What is being asked
Within the data beneath, some lines may hold the word "charge". Give the number of those lines and nothing else.

Listed entries

Calculated properties

DFT (PBEsol) gives ordered Sc0.25Ga0.5Al0.25N (Cmmm, #65) a lowest q = 0 optical phonon frequency ν_opt (minus sign if imaginary) of 140.5 cm⁻¹.

PBE+D3(BJ) gives WMoTe4 (Cm) (at 1 GPa) a lowest q = 0 optical phonon frequency ν_opt (minus sign if imaginary) of 72.91 cm⁻¹.

SevenNet-0+D3(BJ) (machine-learned potential) gives MoSSe (P-6m2, #187) ((0001) in-plane biaxial strain of -0.75%) a lowest q = 0 optical phonon frequency ν_opt (minus sign if imaginary) of 19.85 cm⁻¹.

GFN1-xTB (tight binding) predicts that fluorite-type CoSi2 (Fm-3m) (+2% biaxial strain in the (001) plane, other dimensions held) has a lowest q = 0 optical phonon frequency ν_opt (minus sign if imaginary) of 259.3 cm⁻¹.

r²SCAN+rVV10 gives rhombohedral double perovskite Ba2BiTaO6 a lowest q = 0 optical phonon frequency ν_opt (minus sign if imaginary) of 24.28 cm⁻¹.

EAM (force field) predicts that PbCu2 (I4/mmm, #139) has a lowest q = 0 optical phonon frequency ν_opt (minus sign if imaginary) of 73.85 cm⁻¹.

PET-OMat-S (machine-learned potential) gives TaVIr2 (P4/mmm, #123) a lowest q = 0 optical phonon frequency ν_opt (minus sign if imaginary) of 85.40 cm⁻¹.

SevenNet-l3i5 (machine-learned potential) predicts that Al2GeSiO7 (Cm, #8) has a lowest q = 0 optical phonon frequency ν_opt (minus sign if imaginary) of -40.55 cm⁻¹.

DFT (PBE) predicts that MnPdPtCo (P4mm, #99) has a lowest q = 0 optical phonon frequency ν_opt (minus sign if imaginary) of 96.64 cm⁻¹.

Stillinger-Weber (force field) predicts that HgZn3Se2Te2 (P3m1) has a lowest q = 0 optical phonon frequency ν_opt (minus sign if imaginary) of 35.46 cm⁻¹.

DFT (PBEsol) gives Li2SrSnS4 (I-42m, #121) (-1.2% [100] uniaxial strain) a lowest q = 0 optical phonon frequency ν_opt (minus sign if imaginary) of 96.97 cm⁻¹, a ⟨ε_∞⟩ of 5.378 and a mean long-wavelength refractive index of 2.319.

GFN1-xTB (tight binding) predicts that CSi2N4 (P2_1/m, #11) has a lowest q = 0 optical phonon frequency ν_opt (minus sign if imaginary) of 170.0 cm⁻¹.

Calculations on VP₂ (space group C2/m) with r2SCAN yield an ε″ (interband, 0.5 eV) of 27, an ε″ (interband, 0.75 eV) of 18, an ε″ (interband, 1 eV) of 15, an ε″ (interband, 1.25 eV) of 16, an ε″ (interband, 1.5 eV) of 16 and an ε″ (interband, 2 eV) of 16.

With r²SCAN+rVV10, we obtain for K₂MgTe₂ (space group Ibam) a density of states effective mass for electrons of 0.26 m₀, an effective density of states for electrons at room temperature of 3.2e+18 cm^-3, an E_CB2 − E_CB1 of 0.72 eV, an effective mass of holes of 2.4 m₀, a m*_DOS,h of 4.2 m₀ and a N_v at room temperature of 2.2e+20 cm^-3.

Calculations on Mg₄NiAu₂ (space group R3̄m) with r2SCAN yield a bare plasma frequency ω_pl of 5.20 eV, an RMS Fermi velocity of 7.52 ×10⁵ m/s, an electrical resistivity times electron MFP of 14.5 ×10⁻¹⁶ Ω m², a minimum plasma frequency of 4.38 eV, an ω_p,max of 5.56 eV and a ρ_0λ along the best axis of 12.8 ×10⁻¹⁶ Ω m².

With r²SCAN+rVV10, we obtain for BaMg₂MnSe₄ (space group Cmcm) a conduction-band effective mass of 0.93 m₀.

Calculations on Rb₃PdF₆ (space group P2₁/c) with r2SCAN yield a density of states effective mass for electrons of 4.9 m₀, an effective density of states for electrons at room temperature of 2.7e+20 cm^-3, an energy distance to the next-lowest conduction band with the same spin orientation of 0.00 eV, a m*_DOS,h of 23 m₀, a N_v at room temperature of 2.7e+21 cm^-3 and an energy offset ΔE to the next same-spin valence band of 0.00 eV.

With r2SCAN, we obtain for Zr₂TiSn (space group P4/mmm) a N_4d(E_F) of Zr in states/(eV·Zr atom) of 0.96, a N_3d(E_F) of Ti in states/(eV·Ti atom) of 0.91, a N_5s(E_F) of Sn in states/(eV·Sn atom) of 0.014 and a N_5p(E_F) of Sn in states/(eV·Sn atom) of 0.29.

With HSE06, we obtain for Sr3AsBrCl2 (space group P4/mmm) a calculated lowest direct bandgap of 2.25 eV and a calculated SOC-corrected band gap of 2.21 eV.

Calculations on TlGeSbO₆ (space group P3̄1c) with r2SCAN yield a density of states effective mass for electrons of 0.18 m₀, an effective density of states for electrons at room temperature of 1.9e+18 cm^-3, an E_CB2 − E_CB1 of 2.53 eV, an effective mass of holes of 4.4 m₀, a m*_DOS,h of 14 m₀ and a N_v at room temperature of 1.3e+21 cm^-3.

With r2SCAN, we obtain for Ti₆Mn₅Ga (space group Immm) an electric field gradient V_zz at Ga of 0.45 ×10²¹ V/m², a η of the EFG at Ga of 0.54, a magnitude of e²qQ/h at the Ga site of 1.87 MHz and a highest pure quadrupole resonance frequency of gallium of 0.978 MHz.

With r2SCAN, we obtain for ErPaV2O8 (space group I-4) a magnetic moment at the protactinium sites with 4f moments omitted of 0.14 μB.

Calculations on La₂Ni₂Ga (space group C2/c) with r2SCAN yield a ⟨q_Bader⟩(La) of 1.18 e, a ⟨q_Bader⟩(Ni) of -0.84 e and a ⟨q_Bader⟩(Ga) of -0.69 e.

With r2SCAN, we obtain for CuNiTe₄ (space group C2/m) a Fermi-level density of states g(E_F) in the presence of SOC of 0.46 per eV per atom.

## amorphous InGaZnO4 of low density (5.24 g/cm³), O atom (bonded to 2 In and 1 Zn; 3.51 Å from the defect) at an O vacancy holding one H (charge +1; as H on metal; the missing O was bonded to 1 In, 1 Ga and 1 Zn; nearest metals Ga at 1.5 Å, Zn at 2.4 Å, In at 3.3 Å, Zn at 3.4 Å and Zn at 3.4 Å)
r²SCAN results
remark: not checked against measurements; a learned potential made the glass; without the cell's charged background, about 0.2 eV higher per unit of positive charge; with the core hole its sign may differ
O 1s XPS binding energy shift (initial-state approximation) referenced to the mean of all O sites in the defect-free film: -0.83 eV
O 1s BE shift (initial state only, same atom, defective minus pristine): 0.02 eV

Exercise output
2